## Task statement
Please restate the material below word for word, from the first line through the one that contains "V 6.566 4.019 6.004", inclusive.

## Available data
········
F 5.362 -2.678 5.237
F 5.363 -0.002 5.222
F 12.687 -0.011 5.24
F 5.365 2.691 5.22
V 3.986 1.345 5.638
V 11.307 1.346 5.638
F 10.213 -2.753 5.946
F 2.877 0.074 5.948
F 10.195 0.076 5.93
F 10.205 2.625 5.927
V 6.566 -1.332 6.004
V 6.566 4.019 6.004
F 7.543 -2.611 6.605
F 0.221 -0.085 6.606
F 7.547 -0.055 6.593
F 7.543 2.737 6.592
F 4.751 1.345 7.205
F 12.06 1.345 7.209
F 12.738 -1.357 7.313
F 5.411 -1.333 7.313
F 1.901 1.345 8.488
F 9.233 1.346 8.488
F 2.567 -1.345 8.583
F 9.894 -1.345 8.582
F 7.097 -2.752 9.205
F 7.096 0.072 9.2
F 14.42 0.071 9.204
F 7.102 2.627 9.202
V 8.073 -4.032 9.798
F 4.432 -2.623 9.844
F 4.441 -0.073 9.843
F 11.768 -0.075 9.841
V 8.076 1.347 9.797
F 4.432 2.753 9.845
V 3.334 -1.344 10.148
V 10.661 -1.346 10.148
F 9.281 -2.693 10.564
F 1.957 0.004 10.562
F 9.284 0.004 10.564
F 9.282 2.685 10.568
F 7.426 -4.035 11.412
F 7.423 1.344 11.409
F 7.149 -1.339 11.786
F 7.148 4.03 11.785
F 3.481 -1.343 11.882
F 10.807 -1.344 11.882
F 3.773 1.344 12.272
F 11.098 1.344 12.252
F 5.629 -2.692 13.102
F 5.628 0.001 13.119
F 12.957 0.002 13.105
F 5.627 2.689 13.116
V 7.009 -1.339 13.521
V 7.009 4.027 13.52
F 8.109 -2.621 13.814
F 0.791 -0.078 13.815
F 8.117 -0.07 13.823
F 8.109 2.75 13.82
V 4.417 1.347 13.887
V 11.753 1.346 13.861
F 10.769 -2.751 14.477
F 3.436 0.072 14.479
F 10.772 0.074 14.462
F 10.778 2.624 14.461
F 6.254 -1.354 15.093
F 6.255 4.042 15.093
F 5.583 -4.034 15.176
F 5.577 1.345 15.189

Mo in place of one V atom (F160MoV31, charge +1), relaxed in r2SCAN+rVV10:
192
Lattice="7.3268 -10.7567 0 7.3268 10.7567 0 0 0 15.7858" pbc="T T T"
F 9.106 -6.729 0.602
F 1.783 -1.349 0.602
F 9.117 -1.347 0.612
F 9.112 4.028 0.61
F 8.462 -4.036 0.693
F 1.119 1.34 0.693
F 8.458 1.34 0.696
F 8.461 6.716 0.693
F 3.921 -5.45 1.305
F 3.921 -2.624 1.298
F 11.254 -2.623 1.309
F 3.919 -0.068 1.294
F 11.25 -0.067 1.31
F 3.919 2.75 1.293
F 11.249 2.75 1.307
F 3.914 5.307 1.296
V 2.95 -1.346 1.903
V 10.281 -1.346 1.916
V 2.947 4.025 1.902
V 10.278 4.028 1.913
F 6.585 -8.142 1.965
F 6.591 -5.308 1.955
F 6.597 -2.757 1.956
F 6.592 0.063 1.96
F 13.913 0.062 1.964
F 6.591 2.616 1.961
F 6.592 5.444 1.957
F 6.595 7.995 1.955
V 7.687 -9.418 2.263
V 7.696 -4.036 2.26
V 7.693 1.34 2.263
V 7.696 6.718 2.26
F 9.072 -8.071 2.674
F 9.072 -5.387 2.677
F 9.078 -2.692 2.683
F 1.746 -0.006 2.674
F 9.075 -0.006 2.683
F 9.075 2.687 2.682
F 9.074 5.371 2.682
F 9.076 8.066 2.676
F 3.615 -1.343 3.509
F 10.941 -1.348 3.524
F 3.615 4.026 3.507
F 10.941 4.032 3.52
F 3.871 -4.026 3.901
F 11.198 -4.049 3.901
F 3.881 1.342 3.896
F 11.204 1.342 3.907
F 7.547 -9.417 3.999
F 7.545 -4.035 3.995
F 7.544 1.34 3.998
F 7.544 6.719 3.995
F 7.279 -6.721 4.361
F 7.279 -1.343 4.371
F 7.278 4.027 4.369
F 7.279 9.405 4.365
F 5.412 -5.373 5.205
F 5.408 -2.682 5.21
F 12.736 -2.699 5.208
F 5.41 -0.003 5.216
F 12.739 -0.011 5.209
F 5.413 2.685 5.216
F 12.742 2.695 5.209
F 5.408 5.365 5.212
V 11.351 -4.054 5.629
V 4.025 -4.021 5.629
V 4.029 1.343 5.626
V 11.362 1.344 5.635
F 10.255 -5.33 5.949
F 10.254 -2.776 5.94
F 2.926 0.068 5.936
F 2.929 2.62 5.934
F 10.258 5.457 5.941
V 6.608 -6.708 5.96
F 2.928 -2.746 5.95
V 6.618 -1.343 5.973
F 10.264 0.069 5.958
F 10.267 2.621 5.956
V 6.619 4.027 5.972
V 6.605 9.394 5.963
F 7.583 -7.981 6.59
F 7.583 -5.435 6.577
F 7.586 -2.624 6.58
F 0.251 -0.088 6.592
F 7.587 -0.069 6.59
F 7.591 2.754 6.588
F 7.587 5.308 6.58
F 7.581 8.121 6.58
F 4.798 -4.029 7.198
F 4.786 1.342 7.201
F 12.147 1.343 7.196
F 4.795 6.71 7.199
F 5.45 -6.712 7.275
F 5.457 -1.351 7.286
F 12.773 -1.358 7.277
F 5.459 4.032 7.287
F 1.851 1.345 8.399
F 9.271 -4.037 8.49
F 9.244 1.346 8.505
F 9.271 6.731 8.491
F 9.989 -6.713 8.64
F 2.66 -1.351 8.641
F 9.915 -1.343 8.594
F 9.915 4.038 8.594
F 7.031 -8.095 9.163
F 7.167 -5.304 9.188
F 7.107 -2.712 9.164
F 14.358 0.031 9.162
F 7.097 0.066 9.198
F 7.094 2.623 9.198
F 7.111 5.401 9.164
F 7.164 7.994 9.189
Mo 8.059 -9.41 9.836
V 8.083 -3.97 9.762
V 8.068 1.346 9.792
V 8.083 6.662 9.763
F 4.464 -5.48 9.86
F 4.601 -2.758 9.874
F 11.789 -2.586 9.86
F 4.447 -0.144 9.887
F 11.784 -0.027 9.87
F 11.783 2.719 9.872
F 4.445 2.833 9.889
F 4.605 5.445 9.878
V 3.475 -1.532 10.165
V 10.686 -1.307 10.155
V 10.686 3.999 10.155
V 3.475 4.222 10.166
F 9.382 -5.373 10.573
F 2.052 -2.689 10.574
F 9.29 -2.708 10.554
F 1.881 0.047 10.588
F 9.284 -0.005 10.565
F 1.881 2.646 10.586
F 9.283 2.698 10.564
F 9.292 5.402 10.556
F 7.182 -9.41 11.42
F 7.45 -4.065 11.371
F 7.435 1.345 11.406
F 7.45 6.754 11.372
F 7.158 -6.731 11.785
F 7.154 -1.352 11.789
F 7.155 4.043 11.789
F 7.157 9.422 11.783
F 10.793 -1.355 11.886
F 3.521 -1.328 11.88
F 3.518 4.018 11.881
F 10.792 4.047 11.887
F 3.769 -4.031 12.286
F 11.096 -4.033 12.286
F 3.75 1.346 12.274
F 11.097 1.346 12.283
F 5.612 -8.047 13.129
F 5.637 -5.374 13.111
F 5.637 -2.694 13.113
F 5.631 0.005 13.105
F 12.938 -0.019 13.128
F 5.632 2.686 13.104
F 5.635 5.386 13.111
F 5.639 8.067 13.113
V 7.005 -6.711 13.532
V 7.023 -1.337 13.529
V 7.022 4.03 13.53
V 7.007 9.404 13.531
F 8.102 -8.002 13.804
F 8.12 -5.442 13.811
F 8.125 -2.612 13.824
F 0.776 -0.06 13.8
F 8.116 -0.054 13.817
F 8.115 2.748 13.82
F 8.122 5.307 13.824
F 8.125 8.137 13.809
V 4.428 -4.024 13.901
V 11.755 -4.041 13.901
V 4.429 1.346 13.884
V 11.737 1.345 13.903
F 10.78 -5.318 14.49
F 10.791 -2.754 14.49
F 3.454 -2.746 14.491
F 3.455 0.067 14.48
F 10.762 0.069 14.496
F 3.456 2.626 14.479
F 10.762 2.622 14.495
F 10.79 5.446 14.489
F 6.268 -6.711 15.107
F 13.599 -1.351 15.107
F 6.254 -1.34 15.089
F 6.25 4.033 15.087
F 5.597 -4.028 15.191
F 5.591 1.345 15.182
F 12.915 1.345 15.186
F 5.598 6.718 15.19

Mo in place of one V atom (F160MoV31, charge -1), loosely relaxed in r2SCAN+rVV10:
192
Lattice="7.3268 -10.7567 0 7.3268 10.7567 0 0 0 15.7858" pbc="T T T"
F 9.116 -6.727 0.604
F 1.79 -1.348 0.604
F 9.118 -1.349 0.609
F 9.116 4.031 0.609
F 8.46 -4.037 0.693
F 1.134 1.341 0.689
F 8.457 1.341 0.694
F 8.46 6.719 0.693
F 3.923 -5.447 1.31
F 3.925 -2.628 1.31
F 11.252 -2.628 1.312
F 3.924 -0.068 1.307
F 11.253 -0.069 1.315
F 3.923 2.75 1.307
F 11.251 2.751 1.315
F 3.923 5.311 1.309
F 6.59 -8.138 1.946
V 2.951 -1.347 1.91
V 10.278 -1.348 1.916
F 13.915 0.066 1.945
V 2.951 4.03 1.91
V 10.278 4.031 1.916
F 6.585 -5.309 1.95
F 6.591 -2.758 1.952
F 6.585 0.066 1.955
F 6.586 2.618 1.957
F 6.587 5.444 1.952
F 6.588 7.996 1.95
V 7.692 -9.415 2.255
V 7.692 -4.036 2.259
V 7.69 1.341 2.261
V 7.692 6.72 2.259
F 9.069 -8.069 2.677
F 9.068 -5.386 2.679
F 9.07 -2.691 2.681
F 1.742 -0.005 2.676
F 9.068 -0.007 2.68
F 9.068 2.689 2.681
F 9.068 5.373 2.681
F 9.069 8.068 2.679
F 10.931 -1.351 3.528
F 3.606 -1.345 3.522
F 3.607 4.029 3.521
F 10.932 4.034 3.527
F 3.867 -4.028 3.906
F 11.194 -4.047 3.906
F 3.878 1.342 3.899
F 11.191 1.342 3.901
F 7.534 -9.415 3.99
F 7.536 -4.037 3.994
F 7.537 1.341 3.996
F 7.535 6.721 3.994
F 7.267 -6.723 4.351
F 7.28 -1.346 4.379
F 7.279 4.03 4.379
F 7.266 9.406 4.353
F 5.412 -5.377 5.209
F 5.409 -2.684 5.216
F 12.737 -2.697 5.209
F 5.41 -0.005 5.22
F 12.729 -0.009 5.207
F 5.412 2.688 5.22
F 12.73 2.692 5.206
F 5.408 5.367 5.216
V 4.03 -4.026 5.639
V 11.356 -4.049 5.639
V 4.038 1.342 5.634
V 11.356 1.342 5.635
F 10.256 -2.77 5.949
F 2.928 0.069 5.947
F 10.252 0.068 5.949
F 2.931 2.618 5.947
F 10.254 2.618 5.948
F 10.256 5.453 5.95
V 6.613 -6.72 5.962
F 10.255 -5.325 5.957
F 2.931 -2.748 5.958
V 6.621 -1.349 5.988
V 6.622 4.031 5.988
V 6.611 9.402 5.963
F 7.587 -8.007 6.568
F 7.6 -5.454 6.572
F 7.591 -2.633 6.584
F 0.259 -0.069 6.57
F 7.591 -0.069 6.593
F 7.592 2.751 6.592
F 7.591 5.315 6.586
F 7.596 8.134 6.573
F 4.805 -4.035 7.203
F 4.795 1.342 7.208
F 12.135 1.341 7.198
F 4.803 6.716 7.203
F 5.46 -6.721 7.277
F 5.459 -1.351 7.295
F 12.784 -1.353 7.278
F 5.459 4.033 7.295
F 1.919 1.343 8.401
F 9.29 -4.021 8.48
F 9.261 1.343 8.49
F 9.29 6.71 8.483
F 9.975 -6.726 8.609
F 2.642 -1.344 8.61
F 9.968 -1.32 8.579
F 9.967 4.007 8.579
F 7.067 -8.088 9.148
F 14.39 0.025 9.147
F 7.155 -5.291 9.183
F 7.153 -2.713 9.185
F 7.134 0.062 9.206
F 7.135 2.626 9.206
F 7.153 5.404 9.186
F 7.156 7.98 9.186
Mo 8.102 -9.411 9.818
V 8.121 -3.999 9.781
V 8.11 1.343 9.804
V 8.122 6.688 9.784
F 4.502 -5.476 9.85
F 4.558 -2.714 9.863
F 11.828 -2.595 9.854
F 4.49 -0.123 9.877
F 11.812 -0.041 9.877
F 11.811 2.727 9.878
F 4.492 2.812 9.88
F 4.563 5.403 9.863
V 3.442 -1.462 10.157
V 10.709 -1.328 10.158
V 10.709 4.016 10.158
V 3.444 4.152 10.156
F 9.361 -5.346 10.557
F 2.033 -2.721 10.561
F 9.332 -2.678 10.556
F 1.942 0.013 10.574
F 9.323 0.007 10.571
F 1.946 2.675 10.572
F 9.322 2.68 10.572
F 9.332 5.366 10.556
F 7.283 -9.413 11.434
F 7.471 -4.027 11.394
F 7.451 1.343 11.415
F 7.473 6.714 11.397
F 7.183 -6.731 11.79
F 7.179 -1.343 11.798
F 7.18 4.031 11.8
F 7.18 9.419 11.79
F 3.508 -1.345 11.885
F 10.851 -1.343 11.896
F 3.506 4.037 11.884
F 10.852 4.031 11.896
F 3.781 -4.038 12.279
F 11.108 -4.031 12.279
F 3.758 1.345 12.274
F 11.11 1.344 12.291
F 5.645 -8.062 13.13
F 5.658 -5.372 13.116
F 5.646 -2.691 13.113
F 5.641 0.006 13.11
F 12.971 -0.006 13.131
F 5.641 2.683 13.109
F 5.646 5.379 13.112
F 5.657 8.061 13.117
V 7.028 -6.712 13.534
V 7.028 -1.343 13.534
V 7.028 4.031 13.535
V 7.027 9.401 13.534
F 8.13 -8 13.821
F 8.144 -5.443 13.828
F 8.13 -2.621 13.845
F 0.805 -0.07 13.82
F 8.126 -0.063 13.847
F 8.123 2.749 13.849
F 8.13 5.307 13.847
F 8.143 8.131 13.828
V 4.441 -4.03 13.89
V 11.768 -4.038 13.89
V 4.441 1.345 13.881
V 11.764 1.345 13.902
F 10.79 -5.317 14.487
F 3.464 -2.751 14.487
F 10.798 -2.753 14.489
F 3.464 0.067 14.486
F 10.788 0.066 14.502
F 3.465 2.625 14.484
F 10.789 2.626 14.501
F 10.798 5.443 14.489
F 6.28 -6.714 15.108
F 13.607 -1.353 15.108
F 6.253 -1.342 15.096
F 6.251 4.03 15.097
F 5.603 -4.032 15.195
F 5.596 1.345 15.192
F 12.931 1.345 15.202
F 5.603 6.719 15.195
········
## Answer to this task
F 5.362 -2.678 5.237
F 5.363 -0.002 5.222
F 12.687 -0.011 5.24
F 5.365 2.691 5.22
V 3.986 1.345 5.638
V 11.307 1.346 5.638
F 10.213 -2.753 5.946
F 2.877 0.074 5.948
F 10.195 0.076 5.93
F 10.205 2.625 5.927
V 6.566 -1.332 6.004
V 6.566 4.019 6.004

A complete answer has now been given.